WHAT IS REQUIRED:
Scan the records for "zinc". Report each line that includes it.
Start of INPUT DATA
Calculated properties

DFT (PBE) run on cubic BZO in Pm-3m, cubic, +1.5% biaxial strain in the (001) plane finished: strain energy per atom = 6.285 meV per atom, average in-plane stress (tensile positive) = 4.508 GPa
SevenNet-0 (machine-learned potential) run on Mn4HgPb intermetallic in P-6m2, hexagonal, -1.2% biaxial strain in the (10-10) plane finished: strain energy per atom = 1.366 meV per atom, average in-plane stress (tensile positive) = -1.047 GPa
PET-OMAD-S (machine-learned potential) run on t-zirconium dioxide, +1.2% biaxial strain in the (001) plane finished: strain energy per atom = 5.289 meV per atom, average in-plane stress (tensile positive) = 6.264 GPa
CHGNet 0.3.0 (machine-learned potential) run on niobium tantalum oxide NbTa2O6 in P-3m1, trigonal, +2.4% biaxial strain in the (0001) plane, other dimensions held finished: strain energy per atom = 23.45 meV per atom, average in-plane stress (tensile positive) = 13.32 GPa
PET-OMAD-S (machine-learned potential) run on beta-quartz silicon dioxide, -0.75% uniaxial strain along [1-100] finished: strain energy per atom = 0.282 meV per atom, tension-positive uniaxial stress = -0.871 GPa
MACE-MPA-0 (machine-learned potential) run on TiTa5Ru6 in P2/m, -2% biaxial strain in the (010) plane finished: strain energy per atom = 13.91 meV per atom, average in-plane stress (tensile positive) = -7.170 GPa
GFN1-xTB (tight binding) run on zinc blende boron phosphide, -1.5% uniaxial strain along [111], other dimensions held finished: strain energy per atom = 3.213 meV per atom, tension-positive uniaxial stress = -5.832 GPa
DFT (PBEsol) run on Pd2Au2In3Sn intermetallic in Amm2, orthorhombic, +2.4% uniaxial strain along [001], other dimensions held (remark: doubtful) finished: strain energy per atom = 5.302 meV per atom
PET-OMat-S (machine-learned potential) run on ZnCdHfGeO6 in R3, rhombohedral, +0.75% biaxial strain in the (0001) plane finished: strain energy per atom = 1.395 meV per atom, average in-plane stress (tensile positive) = 2.634 GPa
DFT (PBE) run on ordered In0.5Ga0.5N in P-4m2, tetragonal, +2% uniaxial strain along [100], other dimensions held finished: strain energy per atom = 4.261 meV per atom, tension-positive uniaxial stress = 4.933 GPa
MACE-MPA-0 (machine-learned potential) run on ordered In0.5Ga0.5Te in I222, orthorhombic, -2% biaxial strain in the (010) plane finished: strain energy per atom = 3.744 meV per atom, average in-plane stress (tensile positive) = -0.987 GPa
MACE-MPA-0 (machine-learned potential) run on Mg4SnGeSi2N8 in P1, +2% uniaxial strain along [001] finished: strain energy per atom = 2.712 meV per atom, tension-positive uniaxial stress = 3.491 GPa
PET-MAD-S 1.6+D3(BJ) (machine-learned potential) run on ordered Mo0.25W0.75S2 in Imm2, orthorhombic, -2% biaxial strain in the (010) plane finished: strain energy per atom = 14.15 meV per atom, average in-plane stress (tensile positive) = -6.395 GPa
rigid-ion Morse (force field) run on magnesium zinc oxide MgZn5O6 in Cm, monoclinic, -0.75% biaxial strain in the (001) plane finished: strain energy per atom = 0.697 meV per atom, average in-plane stress (tensile positive) = -1.276 GPa
PET-OMAD-S (machine-learned potential) run on hafnium tin oxide HfSnO4 in Cmmm, orthorhombic, -1.2% uniaxial strain along [100] finished: strain energy per atom = 1.855 meV per atom, tension-positive uniaxial stress = -4.059 GPa
MACE-MPA-0 (machine-learned potential) run on V6PtPd intermetallic in Pm-3, cubic, +1.5% biaxial strain in the (001) plane finished: strain energy per atom = 5.610 meV per atom, average in-plane stress (tensile positive) = 4.184 GPa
End of INPUT DATA
ANSWER TO THE PROBLEM:
GFN1-xTB (tight binding) run on zinc blende boron phosphide, -1.5% uniaxial strain along [111], other dimensions held finished: strain energy per atom = 3.213 meV per atom, tension-positive uniaxial stress = -5.832 GPa
rigid-ion Morse (force field) run on magnesium zinc oxide MgZn5O6 in Cm, monoclinic, -0.75% biaxial strain in the (001) plane finished: strain energy per atom = 0.697 meV per atom, average in-plane stress (tensile positive) = -1.276 GPa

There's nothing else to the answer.